* _Action item_
Nothing but the lines below between the line holding "At the r2SCAN+rVV10 level, amorphous HfO2-La2O3-BaO-Al2O3" and the line holding "At the r2SCAN+rVV10 level, amorphous HfO2-SiO2-Al2O3", inclusive, should appear in the answer, each set down exactly.

── Dataset extract

According to r2SCAN+rVV10, amorphous Ta72Hf18Al10 oxide (remark: a learned potential made the glass) has a mass density ρm of 7.480 g/cc, an elastic modulus (E) of 99.6 GPa, an average number of nearest neighbors per cation of 5.62, an average bond length d_avg of 1.973 Å and an energy of formation ΔEf of -3.14 eV atom⁻¹.
At the a learned potential level, amorphous As39Se24.6Sb20Te16.4 shows a ρ_mass of 5.094 g/cc, a number density n of 32.66 atoms/nm³ and a mean coordination number of 2.741.
According to r2SCAN+rVV10, amorphous Zr0.66Hf0.34ON0.67 (remark: a learned potential made the glass) has a mass density ρm of 7.008 g/cc, an elastic modulus (E) of 144 GPa, an average number of nearest neighbors per cation of 6.04, an average bond length d_avg of 2.152 Å and an energy of formation ΔEf of -2.83 eV atom⁻¹.
At the r2SCAN+rVV10 level, amorphous Se36S33Ge31 (remark: a learned potential made the glass) shows a mass density ρm of 3.421 g/cc, an elastic modulus (E) of 13.8 GPa, a mean coordination number of 2.62, an average bond length d_avg of 2.305 Å and an energy of formation ΔEf of -0.226 eV atom⁻¹.
At the r2SCAN+rVV10 level, amorphous Nb2O5-doped TeO2 (9.3 mol% Nb2O5) (remark: a learned potential made the glass) shows a mass density ρm of 5.416 g/cc, an elastic modulus (E) of 53.2 GPa, an average number of nearest neighbors per cation of 4.39, an average bond length d_avg of 1.974 Å and an energy of formation ΔEf of -1.44 eV atom⁻¹.
According to r²SCAN, amorphous Fe76B16Ta8 (remark: a learned potential made the glass) has a mass density ρm of 8.611 g/cc, a mean coordination number of 12.3, an average bond length d_avg of 2.533 Å and an energy of formation ΔEf of 0.0549 eV atom⁻¹.
At the a learned potential level, amorphous Se77Si12Sb11 shows a ρ_mass of 4.096 g/cc and a number density n of 31.80 atoms/nm³.
At the r2SCAN+rVV10 level, amorphous SiO2-B2O3-BaO (molar ratio 74.4:16.3:9.3) (remark: a learned potential made the glass) shows a mass density ρm of 2.505 g/cc, an elastic modulus (E) of 50.9 GPa, an average number of nearest neighbors per cation of 4.01, an average bond length d_avg of 1.754 Å and an energy of formation ΔEf of -2.90 eV atom⁻¹.
At the r2SCAN+rVV10 level, amorphous In46Zn30Hf18Sn6 oxide (remark: a learned potential made the glass) shows a mass density ρm of 7.037 g/cc, an elastic modulus (E) of 110 GPa, an average number of nearest neighbors per cation of 5.28, an average bond length d_avg of 2.101 Å and an energy of formation ΔEf of -2.14 eV atom⁻¹.
At the r²SCAN level, amorphous Ni56B24Si20 (remark: a learned potential made the glass) shows a mass density ρm of 6.915 g/cc, a mean coordination number of 10.9, an average bond length d_avg of 2.354 Å and an energy of formation ΔEf of -0.236 eV atom⁻¹.
According to r²SCAN, amorphous Fe74B16Cr10 (remark: a learned potential made the glass) has a mass density ρm of 7.304 g/cc, a mean coordination number of 12.4, an average bond length d_avg of 2.508 Å and an energy of formation ΔEf of 0.0981 eV atom⁻¹.
At the r2SCAN+rVV10 level, amorphous HfO2-La2O3-BaO-Al2O3 (molar ratio 73.1:10.3:12.6:4) (remark: a learned potential made the glass) shows a mass density ρm of 7.770 g/cc, an elastic modulus (E) of 107 GPa, an average number of nearest neighbors per cation of 6.34, an average bond length d_avg of 2.260 Å and an energy of formation ΔEf of -3.68 eV atom⁻¹.
At the r2SCAN+rVV10 level, amorphous In66Ga24Sn10 oxide (remark: a learned potential made the glass) shows a mass density ρm of 6.600 g/cc, an elastic modulus (E) of 120 GPa, an average number of nearest neighbors per cation of 5.46, an average bond length d_avg of 2.098 Å and an energy of formation ΔEf of -1.84 eV atom⁻¹.
According to r²SCAN, amorphous Ni48Mo31La16P5 (remark: a learned potential made the glass) has a mass density ρm of 8.331 g/cc, a mean coordination number of 11.4, an average bond length d_avg of 2.788 Å and an energy of formation ΔEf of -0.0540 eV atom⁻¹.
At the r2SCAN+rVV10 level, amorphous HfO2-SiO2-Al2O3 (molar ratio 54:40.2:5.8) (remark: a learned potential made the glass) shows a mass density ρm of 5.998 g/cc, an elastic modulus (E) of 103 GPa, an average number of nearest neighbors per cation of 5.11, an average bond length d_avg of 1.929 Å and an energy of formation ΔEf of -3.34 eV atom⁻¹.
According to r2SCAN+rVV10, amorphous Ge45Te35Se20 (remark: a learned potential made the glass) has a mass density ρm of 5.257 g/cc, an elastic modulus (E) of 28.2 GPa, a mean coordination number of 2.87, an average bond length d_avg of 2.627 Å and an energy of formation ΔEf of -0.0156 eV atom⁻¹.
According to r2SCAN+rVV10, amorphous Ge29Sb5Te59Se7 (remark: a learned potential made the glass) has a mass density ρm of 5.412 g/cc, an elastic modulus (E) of 22.4 GPa, a mean coordination number of 2.65, an average bond length d_avg of 2.676 Å and an energy of formation ΔEf of 0.0246 eV atom⁻¹.
According to r2SCAN+rVV10, amorphous Se89Ge6As5 (remark: a learned potential made the glass) has a mass density ρm of 4.249 g/cc, an elastic modulus (E) of 12.5 GPa, a mean coordination number of 2.17, an average bond length d_avg of 2.375 Å and an energy of formation ΔEf of 0.0255 eV atom⁻¹.
According to r2SCAN+rVV10, amorphous La2O3-Nb2O5 (molar ratio 60:40) (remark: a learned potential made the glass) has a mass density ρm of 5.620 g/cc, an elastic modulus (E) of 72.5 GPa, an average number of nearest neighbors per cation of 6.49, an average bond length d_avg of 2.309 Å and an energy of formation ΔEf of -3.44 eV atom⁻¹.
According to r2SCAN+rVV10, amorphous La2O3-doped ZrO2 (7 mol% La2O3) (remark: a learned potential made the glass) has a mass density ρm of 5.642 g/cc, an elastic modulus (E) of 127 GPa, an average number of nearest neighbors per cation of 6.57, an average bond length d_avg of 2.186 Å and an energy of formation ΔEf of -3.69 eV atom⁻¹.
According to r2SCAN+rVV10, amorphous Se39Ge27Te24As10 (remark: a learned potential made the glass) has a mass density ρm of 4.701 g/cc, an elastic modulus (E) of 18.8 GPa, a mean coordination number of 2.64, an average bond length d_avg of 2.487 Å and an energy of formation ΔEf of -0.0773 eV atom⁻¹.
According to r2SCAN+rVV10, amorphous Hf52Sr39Y9 oxynitride with 7% N (remark: a learned potential made the glass) has a mass density ρm of 7.020 g/cc, an elastic modulus (E) of 100 GPa, an average number of nearest neighbors per cation of 6.11, an average bond length d_avg of 2.309 Å and an energy of formation ΔEf of -3.42 eV atom⁻¹.
At the r²SCAN level, amorphous Fe72P23Si5 (remark: a learned potential made the glass) shows a mass density ρm of 6.876 g/cc, a mean coordination number of 11.9, an average bond length d_avg of 2.545 Å and an energy of formation ΔEf of -0.154 eV atom⁻¹.
At the r2SCAN+rVV10 level, amorphous Al2O3-BaO-HfO2 (22.6 mol% BaO and 16.1 mol% HfO2, balance Al2O3) (remark: a learned potential made the glass) shows a mass density ρm of 4.278 g/cc, an elastic modulus (E) of 119 GPa, an average number of nearest neighbors per cation of 5.08, an average bond length d_avg of 2.069 Å and an energy of formation ΔEf of -3.32 eV atom⁻¹.
According to r2SCAN+rVV10, amorphous La2O3-Al2O3-SrO (molar ratio 44.9:24.6:30.5) (remark: a learned potential made the glass) has a mass density ρm of 5.222 g/cc, an elastic modulus (E) of 77.9 GPa, an average number of nearest neighbors per cation of 5.79, an average bond length d_avg of 2.354 Å and an energy of formation ΔEf of -3.47 eV atom⁻¹.
According to r2SCAN+rVV10, amorphous ZrO2-SiO2-HfO2 (33 mol% SiO2 and 26 mol% HfO2, balance ZrO2) (remark: a learned potential made the glass) has a mass density ρm of 5.309 g/cc, an elastic modulus (E) of 105 GPa, an average number of nearest neighbors per cation of 5.54, an average bond length d_avg of 1.998 Å and an energy of formation ΔEf of -3.41 eV atom⁻¹.
At the r2SCAN+rVV10 level, amorphous MgO-HfO2-Al2O3 (molar ratio 44.1:42.9:13) (remark: a learned potential made the glass) shows a mass density ρm of 6.126 g/cc, an elastic modulus (E) of 138 GPa, an average number of nearest neighbors per cation of 5.31, an average bond length d_avg of 2.014 Å and an energy of formation ΔEf of -3.34 eV atom⁻¹.
At the r2SCAN+rVV10 level, amorphous Ga13Sn11In9Se67 (remark: a learned potential made the glass) shows a mass density ρm of 5.011 g/cc, an elastic modulus (E) of 26.0 GPa, an average bond length d_avg of 2.574 Å and an energy of formation ΔEf of -0.404 eV atom⁻¹.
At the r²SCAN level, amorphous Mo52Ta26Si22 (remark: a learned potential made the glass) shows a mass density ρm of 10.75 g/cc, a mean coordination number of 12.5, an average bond length d_avg of 2.854 Å and an energy of formation ΔEf of -0.0576 eV atom⁻¹.
According to r2SCAN+rVV10, amorphous ZrO2-SiO2-Nb2O5 (molar ratio 63.4:27.3:9.3) (remark: a learned potential made the glass) has a mass density ρm of 4.620 g/cc, an elastic modulus (E) of 107 GPa, an average number of nearest neighbors per cation of 5.74, an average bond length d_avg of 2.018 Å and an energy of formation ΔEf of -3.32 eV atom⁻¹.
According to r2SCAN+rVV10, amorphous Ta2O5-BaO-SrO (molar ratio 44.9:43.5:11.6) (remark: a learned potential made the glass) has a mass density ρm of 6.818 g/cc, an elastic modulus (E) of 62.4 GPa, an average number of nearest neighbors per cation of 6.38, an average bond length d_avg of 2.334 Å and an energy of formation ΔEf of -3.20 eV atom⁻¹.
According to r2SCAN+rVV10, amorphous ZnO-doped TeO2 (19 mol% ZnO) (remark: a learned potential made the glass) has a mass density ρm of 5.542 g/cc, an elastic modulus (E) of 48.0 GPa, an average number of nearest neighbors per cation of 4.07, an average bond length d_avg of 1.964 Å and an energy of formation ΔEf of -1.17 eV atom⁻¹.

────

* _Solution below_
At the r2SCAN+rVV10 level, amorphous HfO2-La2O3-BaO-Al2O3 (molar ratio 73.1:10.3:12.6:4) (remark: a learned potential made the glass) shows a mass density ρm of 7.770 g/cc, an elastic modulus (E) of 107 GPa, an average number of nearest neighbors per cation of 6.34, an average bond length d_avg of 2.260 Å and an energy of formation ΔEf of -3.68 eV atom⁻¹.
At the r2SCAN+rVV10 level, amorphous In66Ga24Sn10 oxide (remark: a learned potential made the glass) shows a mass density ρm of 6.600 g/cc, an elastic modulus (E) of 120 GPa, an average number of nearest neighbors per cation of 5.46, an average bond length d_avg of 2.098 Å and an energy of formation ΔEf of -1.84 eV atom⁻¹.
According to r²SCAN, amorphous Ni48Mo31La16P5 (remark: a learned potential made the glass) has a mass density ρm of 8.331 g/cc, a mean coordination number of 11.4, an average bond length d_avg of 2.788 Å and an energy of formation ΔEf of -0.0540 eV atom⁻¹.
At the r2SCAN+rVV10 level, amorphous HfO2-SiO2-Al2O3 (molar ratio 54:40.2:5.8) (remark: a learned potential made the glass) shows a mass density ρm of 5.998 g/cc, an elastic modulus (E) of 103 GPa, an average number of nearest neighbors per cation of 5.11, an average bond length d_avg of 1.929 Å and an energy of formation ΔEf of -3.34 eV atom⁻¹.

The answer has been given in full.